What to do: Set the records down once more so that they match the source word for word.

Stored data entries

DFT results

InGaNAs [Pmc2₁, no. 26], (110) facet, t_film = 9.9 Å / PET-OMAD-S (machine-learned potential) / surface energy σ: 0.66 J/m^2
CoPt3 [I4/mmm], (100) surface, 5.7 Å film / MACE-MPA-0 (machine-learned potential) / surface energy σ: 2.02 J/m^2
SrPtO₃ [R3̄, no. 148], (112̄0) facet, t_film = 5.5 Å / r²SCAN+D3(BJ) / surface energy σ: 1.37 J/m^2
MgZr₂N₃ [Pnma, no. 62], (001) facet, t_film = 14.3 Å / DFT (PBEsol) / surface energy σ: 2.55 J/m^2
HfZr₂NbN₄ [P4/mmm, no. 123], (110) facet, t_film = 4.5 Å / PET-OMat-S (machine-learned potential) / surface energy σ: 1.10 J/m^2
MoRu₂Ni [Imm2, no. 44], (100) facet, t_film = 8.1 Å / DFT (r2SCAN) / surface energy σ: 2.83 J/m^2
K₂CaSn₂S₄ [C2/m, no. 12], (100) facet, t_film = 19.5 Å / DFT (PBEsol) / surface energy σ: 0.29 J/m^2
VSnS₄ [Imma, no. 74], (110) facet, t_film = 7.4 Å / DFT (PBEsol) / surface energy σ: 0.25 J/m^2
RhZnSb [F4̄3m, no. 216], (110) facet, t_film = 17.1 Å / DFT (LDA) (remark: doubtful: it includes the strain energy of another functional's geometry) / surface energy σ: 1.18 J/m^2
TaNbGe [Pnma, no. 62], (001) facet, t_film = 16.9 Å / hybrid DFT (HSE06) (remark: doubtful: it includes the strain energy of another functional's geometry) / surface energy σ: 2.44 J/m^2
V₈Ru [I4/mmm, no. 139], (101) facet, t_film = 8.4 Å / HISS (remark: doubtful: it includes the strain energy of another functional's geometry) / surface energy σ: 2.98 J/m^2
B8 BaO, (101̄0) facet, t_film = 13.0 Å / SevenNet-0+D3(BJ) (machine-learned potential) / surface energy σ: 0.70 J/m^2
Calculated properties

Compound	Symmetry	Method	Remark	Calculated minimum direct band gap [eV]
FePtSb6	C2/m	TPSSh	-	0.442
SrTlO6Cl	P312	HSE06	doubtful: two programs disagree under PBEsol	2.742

Task result:
DFT results

InGaNAs [Pmc2₁, no. 26], (110) facet, t_film = 9.9 Å / PET-OMAD-S (machine-learned potential) / surface energy σ: 0.66 J/m^2
CoPt3 [I4/mmm], (100) surface, 5.7 Å film / MACE-MPA-0 (machine-learned potential) / surface energy σ: 2.02 J/m^2
SrPtO₃ [R3̄, no. 148], (112̄0) facet, t_film = 5.5 Å / r²SCAN+D3(BJ) / surface energy σ: 1.37 J/m^2
MgZr₂N₃ [Pnma, no. 62], (001) facet, t_film = 14.3 Å / DFT (PBEsol) / surface energy σ: 2.55 J/m^2
HfZr₂NbN₄ [P4/mmm, no. 123], (110) facet, t_film = 4.5 Å / PET-OMat-S (machine-learned potential) / surface energy σ: 1.10 J/m^2
MoRu₂Ni [Imm2, no. 44], (100) facet, t_film = 8.1 Å / DFT (r2SCAN) / surface energy σ: 2.83 J/m^2
K₂CaSn₂S₄ [C2/m, no. 12], (100) facet, t_film = 19.5 Å / DFT (PBEsol) / surface energy σ: 0.29 J/m^2
VSnS₄ [Imma, no. 74], (110) facet, t_film = 7.4 Å / DFT (PBEsol) / surface energy σ: 0.25 J/m^2
RhZnSb [F4̄3m, no. 216], (110) facet, t_film = 17.1 Å / DFT (LDA) (remark: doubtful: it includes the strain energy of another functional's geometry) / surface energy σ: 1.18 J/m^2
TaNbGe [Pnma, no. 62], (001) facet, t_film = 16.9 Å / hybrid DFT (HSE06) (remark: doubtful: it includes the strain energy of another functional's geometry) / surface energy σ: 2.44 J/m^2
V₈Ru [I4/mmm, no. 139], (101) facet, t_film = 8.4 Å / HISS (remark: doubtful: it includes the strain energy of another functional's geometry) / surface energy σ: 2.98 J/m^2
B8 BaO, (101̄0) facet, t_film = 13.0 Å / SevenNet-0+D3(BJ) (machine-learned potential) / surface energy σ: 0.70 J/m^2
Calculated properties

Compound	Symmetry	Method	Remark	Calculated minimum direct band gap [eV]
FePtSb6	C2/m	TPSSh	-	0.442
SrTlO6Cl	P312	HSE06	doubtful: two programs disagree under PBEsol	2.742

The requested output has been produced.